### TO DO
When the line with "fs) 2.52 Å |" is found, repeat it and all lines that follow it exactly, stopping at the end of the listing.

** DATASET EXCERPTS follows **

DFT results

| Crystal | Case | Functional | Remark | Result |
|---|---|---|---|---|
| Si(111):H (1 H per top Si) after H → Cl exchange at 0.9 sites/nm² | recoil ejection of Cl from the surface, kick along the outward normal to the Cl atom, which has 1 Cl-Si bond to the surface and is outermost, 1.15 nm² cell at 0 K, one trajectory after a recoil of 4.894 eV | r²SCAN molecular dynamics | - | Cl rise (t = 10.29 fs) 0.51 Å; Cl rise (t = 22.83 fs) 1.04 Å; Cl rise (t = 38.23 fs) 1.56 Å; Cl rise (t = 55.83 fs) 2.02 Å; Cl rise (t = 80.03 fs) 2.54 Å |
| Cl-modified Ru(0001) (1.3 Cl nm⁻² added to the bare surface) | recoil ejection of Cl from the surface, kick along the outward normal to the Cl atom, which has 3 Cl-Ru bonds to the surface and is outermost, 0.76 nm² cell at 0 K, one trajectory after a recoil of 4.048 eV | r²SCAN molecular dynamics | - | Cl rise (t = 12.99 fs) 0.59 Å; Cl rise (t = 24.35 fs) 1.03 Å; Cl rise (t = 40.87 fs) 1.56 Å; Cl rise (t = 62 fs) 2.09 Å; Cl rise (t = 83.69 fs) 2.52 Å |
| β-Si3N4(0001) with 6.0 Cl and 6.0 NH per nm² | recoil ejection of Cl from the surface, kick along the outward normal to the Cl atom, which has 1 Cl-Si bond to the surface and is outermost, 1.50 nm² cell at 0 K, one trajectory after a recoil of 5.867 eV | r²SCAN molecular dynamics | the fragment may still share charge with the slab where its flight was stopped | Cl rise (t = 10.3 fs) 0.56 Å; Cl rise (t = 20.8 fs) 1.06 Å; Cl rise (t = 32.8 fs) 1.54 Å; Cl rise (t = 46.3 fs) 2.00 Å; Cl rise (t = 64.3 fs) 2.53 Å |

** End of DATASET EXCERPTS **

### SOLUTION TO THE PROBLEM
| Cl-modified Ru(0001) (1.3 Cl nm⁻² added to the bare surface) | recoil ejection of Cl from the surface, kick along the outward normal to the Cl atom, which has 3 Cl-Ru bonds to the surface and is outermost, 0.76 nm² cell at 0 K, one trajectory after a recoil of 4.048 eV | r²SCAN molecular dynamics | - | Cl rise (t = 12.99 fs) 0.59 Å; Cl rise (t = 24.35 fs) 1.03 Å; Cl rise (t = 40.87 fs) 1.56 Å; Cl rise (t = 62 fs) 2.09 Å; Cl rise (t = 83.69 fs) 2.52 Å |
| β-Si3N4(0001) with 6.0 Cl and 6.0 NH per nm² | recoil ejection of Cl from the surface, kick along the outward normal to the Cl atom, which has 1 Cl-Si bond to the surface and is outermost, 1.50 nm² cell at 0 K, one trajectory after a recoil of 5.867 eV | r²SCAN molecular dynamics | the fragment may still share charge with the slab where its flight was stopped | Cl rise (t = 10.3 fs) 0.56 Å; Cl rise (t = 20.8 fs) 1.06 Å; Cl rise (t = 32.8 fs) 1.54 Å; Cl rise (t = 46.3 fs) 2.00 Å; Cl rise (t = 64.3 fs) 2.53 Å |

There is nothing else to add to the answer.